TASK GOAL — Scan the data beneath this task and copy each line that includes "along".

DATA FOR PROCESSING —
Simulation summary

According to PBEsol, Fe7Co intermetallic (space group I4/mmm) has a formation energy of 0.00 eV/atom. According to MS2, MgSTe3Zn3 (space group Amm2) (remark: doubtful: it includes the strain energy of another functional's geometry) has a formation energy of -0.54 eV/atom. At the MACE-MPA-0 (machine-learned potential) level, Ni5AgCu4Al2 intermetallic (space group Cm) shows a frequency of the lowest Γ-point optical mode (negative values denote imaginary frequencies) of 95.04 cm-1. According to HSE06, NaAuC2 (space group P4/mmm) (+1% biaxial strain in the (001) plane) has a computed bandgap of 2.14 eV. At the optB88-vdW level, Ge3La4Se3Y2 (space group C2/m) shows a density of states within about 0.4 eV of the Fermi energy of 0.364 states/eV per atom. According to HISS, TaV2Rh3Ni6 intermetallic (space group C2/m) has a density of states within about 0.4 eV of the Fermi energy of 0.369 states/eV per atom. According to r²SCAN, Hg2SeSn2Te3 (space group R-3m) has a computed bandgap of 0.00 eV. According to r²SCAN, BaSrZn6In intermetallic (space group P-3m1) (P-3m1 order with 100% unlike pairs) has a density of states within about 0.4 eV of the Fermi energy of 0.453 states/eV per atom and an energy difference ΔE with respect to the P3m1 ordered configuration of 0.973 meV per atom.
DFT results

r²SCAN+rVV10 predicts that Co1 Rb2 S2 (space group #72) has a V/N of 28 A^3/atom.
r²SCAN predicts that B4 La1 Ru1 (space group #65) has a calculated bandgap energy of 0.0 eV.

SrSi(AsO4)2 (C2/m) by r2SCAN meta-GGA => electron effective mass along [010] 0.41 m_e, effective mass of electrons at an angle of 12° to [101] 0.51 m_e, effective mass of electrons at an angle of 17° to [10−1] 0.55 m_e
NaTaSeS (P63mc) by r2SCAN meta-GGA => ab-plane effective electron mass 0.71 m_e, electron m* (∥ c) 0.37 m_e
SrNbSbO6 (P-31c) by r2SCAN meta-GGA => ab-plane effective electron mass 0.67 m_e, electron m* (∥ c) 18 m_e
Ag3P2O7 (Imma) by r2SCAN meta-GGA => electron effective mass along a 1.4 m_e, electron effective mass along [010] 1.4 m_e, electron m* (∥ c) 4.8 m_e
CsPtCuH6 (P312) by r2SCAN meta-GGA => ab-plane effective electron mass 0.52 m_e, electron m* (∥ c) 3.1 m_e
BaGd2NiO5 (Immm) by r2SCAN+U => electron m* (∥ c) 0.61 m_e, electron effective mass along [010] 1.0 m_e, electron effective mass along a 1.2 m_e
Cs4Pu3O10 (Amm2) by r2SCAN meta-GGA => electron effective mass along [010] 3.0 m_e, electron effective mass along a 21 m_e
La9In5S21 (R3) by r2SCAN meta-GGA => ab-plane effective electron mass 12 m_e, electron m* (∥ c) 1.1 m_e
Computed values

Ni2ZnAl [Fm-3m], (110)-oriented surface by RPBE (remark: on (110), O next to Al and Ni, H to Ni) -> DFT-RPBE energy of side-by-side H2O dissociation products -0.64 eV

Calculated properties

HSE06 on r²SCAN geometries gives an O atom (bonded to 1 In, 1 Ga and 2 Zn; 2.87 Å from the defect) at an O vacancy (charge 0; the missing O was bonded to 1 Ga and 3 Zn; nearest metals Zn at 1.7 Å, Ga at 1.8 Å, Zn at 2.2 Å, Zn at 3.3 Å and Zn at 3.5 Å) in low-density a-InGaZnO<sub>4</sub> model with ρ = 5.53 g·cm⁻³ (remark: such values missed their lab check; a learned potential made the glass) a ¹⁷O QCC (C_Q) of 2.23 MHz.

RESULT OF THE EXERCISE —
SrSi(AsO4)2 (C2/m) by r2SCAN meta-GGA => electron effective mass along [010] 0.41 m_e, effective mass of electrons at an angle of 12° to [101] 0.51 m_e, effective mass of electrons at an angle of 17° to [10−1] 0.55 m_e
Ag3P2O7 (Imma) by r2SCAN meta-GGA => electron effective mass along a 1.4 m_e, electron effective mass along [010] 1.4 m_e, electron m* (∥ c) 4.8 m_e
BaGd2NiO5 (Immm) by r2SCAN+U => electron m* (∥ c) 0.61 m_e, electron effective mass along [010] 1.0 m_e, electron effective mass along a 1.2 m_e
Cs4Pu3O10 (Amm2) by r2SCAN meta-GGA => electron effective mass along [010] 3.0 m_e, electron effective mass along a 21 m_e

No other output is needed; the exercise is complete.